YOUR TASK. Using the records that follow, count the lines containing the word "monoclinic" and give that number only.

══ MATERIAL TO PROCESS ══

{"formula": "In5Al2P4As3", "sg": "R3m", "case": "+2.4% biaxial strain in the (0001) plane, other dimensions held", "xc": "r²SCAN", "lowest Γ-point phonon frequency excluding acoustic modes (imaginary reported as negative) [cm^-1]": 31.12}
{"formula": "cubic Ni4RhTa", "sg": "F-43m", "case": "+0.75% biaxial strain in the (001) plane", "xc": "r²SCAN", "lowest Γ-point phonon frequency excluding acoustic modes (imaginary reported as negative) [cm^-1]": 115.3}
{"formula": "tetragonal Fr2I5NbSe", "sg": "I4mm", "xc": "PET-MAD-S 1.6 (machine-learned potential)", "lowest Γ-point phonon frequency excluding acoustic modes (imaginary reported as negative) [cm^-1]": -40.13}
{"formula": "orthorhombic ordered ZnS0.25Se0.5Te0.25", "sg": "Amm2", "xc": "PET-OMAD-S (machine-learned potential)", "lowest Γ-point phonon frequency excluding acoustic modes (imaginary reported as negative) [cm^-1]": 42.70, "isotropic average of the lattice thermal conductivity tensor at 300 K [W/m·K]": 9.544, "isotropic average of the lattice thermal conductivity tensor at 300 K in the absence of isotopic disorder [W/m·K]": 9.905}
{"formula": "monoclinic Al2In2N3P", "sg": "Cm", "case": "+1.5% uniaxial strain along [001], other dimensions held", "xc": "PBEsol", "lowest Γ-point phonon frequency excluding acoustic modes (imaginary reported as negative) [cm^-1]": 85.90}
{"formula": "trigonal C2NTi3", "sg": "P-3m1", "case": "+0.8% uniaxial strain along [1-100]", "xc": "r²SCAN", "lowest Γ-point phonon frequency excluding acoustic modes (imaginary reported as negative) [cm^-1]": 178.8}
{"formula": "trigonal ordered GaSe0.5S0.5", "sg": "P3m1", "case": "+1.5% uniaxial strain along [1-100]", "xc": "HSE06+D3(BJ)", "lowest Γ-point phonon frequency excluding acoustic modes (imaginary reported as negative) [cm^-1]": 24.00}
{"formula": "hexagonal CsPbSb", "sg": "P63mc", "xc": "r²SCAN", "lowest Γ-point phonon frequency excluding acoustic modes (imaginary reported as negative) [cm^-1]": 25.52, "c-axis lattice thermal conductivity at 300 K [W/m·K]": 0.931}
{"formula": "rhombohedral Al2S5SeZn3", "sg": "R3", "case": "-1.5% biaxial strain in the (0001) plane", "xc": "PBEsol", "lowest Γ-point phonon frequency excluding acoustic modes (imaginary reported as negative) [cm^-1]": 74.15, "average electronic part of the relative permittivity": 5.833, "zero-frequency electronic refractive index (directional average)": 2.415, "ne − no": 0.043}
{"formula": "monoclinic C2H2O4", "sg": "P21/c", "case": "at 4 GPa", "xc": "HSE06+D3(BJ)", "lowest Γ-point phonon frequency excluding acoustic modes (imaginary reported as negative) [cm^-1]": 93.45}
{"formula": "D022-GaMn3", "case": "+1% uniaxial strain along [001]", "xc": "PBEsol", "lowest Γ-point phonon frequency excluding acoustic modes (imaginary reported as negative) [cm^-1]": 163.8}
{"formula": "Lu3TaO7", "sg": "C2221", "case": "on the lattice of La3TaO7", "xc": "PBEsol", "lowest Γ-point phonon frequency excluding acoustic modes (imaginary reported as negative) [cm^-1]": -84.89}
{"formula": "rhombohedral I2Pb2Te", "sg": "R-3m", "xc": "r2SCAN+rVV10", "lowest Γ-point phonon frequency excluding acoustic modes (imaginary reported as negative) [cm^-1]": 39.63}
{"formula": "MoNbAl2", "sg": "P4/mmm", "xc": "PET-OMat-S (machine-learned potential)", "lowest Γ-point phonon frequency excluding acoustic modes (imaginary reported as negative) [cm^-1]": 184.7}
{"formula": "trigonal AlIn5P6", "sg": "P3m1", "xc": "PET-MAD-S 1.6 (machine-learned potential)", "lowest Γ-point phonon frequency excluding acoustic modes (imaginary reported as negative) [cm^-1]": 35.53}
{"formula": "tetragonal AlGa2LaMg", "sg": "I-4m2", "xc": "PET-OMat-S (machine-learned potential)", "lowest Γ-point phonon frequency excluding acoustic modes (imaginary reported as negative) [cm^-1]": 83.43}
{"formula": "NbHf2SiC4", "sg": "P3m1", "xc": "HSE06", "lowest Γ-point phonon frequency excluding acoustic modes (imaginary reported as negative) [cm^-1]": 55.74}
{"formula": "cubic ordered Mg0.5Zn0.5Sr", "sg": "Fm-3m", "xc": "MACE-MPA-0 (machine-learned potential)", "lowest Γ-point phonon frequency excluding acoustic modes (imaginary reported as negative) [cm^-1]": 60.10}
{"formula": "tetragonal Ag2MnSnTe4", "sg": "I-42m", "xc": "r²SCAN", "lowest Γ-point phonon frequency excluding acoustic modes (imaginary reported as negative) [cm^-1]": 31.73}
{"formula": "BaSrPt2Ge6", "sg": "Amm2", "xc": "r²SCAN", "lowest Γ-point phonon frequency excluding acoustic modes (imaginary reported as negative) [cm^-1]": 82.27}
{"formula": "tetragonal CuPtW", "sg": "P4/nmm", "xc": "PBEsol", "lowest Γ-point phonon frequency excluding acoustic modes (imaginary reported as negative) [cm^-1]": 53.53}
{"formula": "Ru6ZnSi", "sg": "P4/mmm", "case": "on the lattice of Fe6ZnSi", "xc": "r²SCAN", "lowest Γ-point phonon frequency excluding acoustic modes (imaginary reported as negative) [cm^-1]": -113.3}
{"formula": "orthorhombic PtTiZn", "sg": "Cmcm", "xc": "SevenNet-l3i5 (machine-learned potential)", "lowest Γ-point phonon frequency excluding acoustic modes (imaginary reported as negative) [cm^-1]": 47.11}
{"formula": "monoclinic Ag2S4SnZn", "sg": "Pc", "case": "+1.5% biaxial strain in the (001) plane, other dimensions held", "xc": "r²SCAN", "lowest Γ-point phonon frequency excluding acoustic modes (imaginary reported as negative) [cm^-1]": 35.99}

═══

REPLY TO THE EXERCISE. 3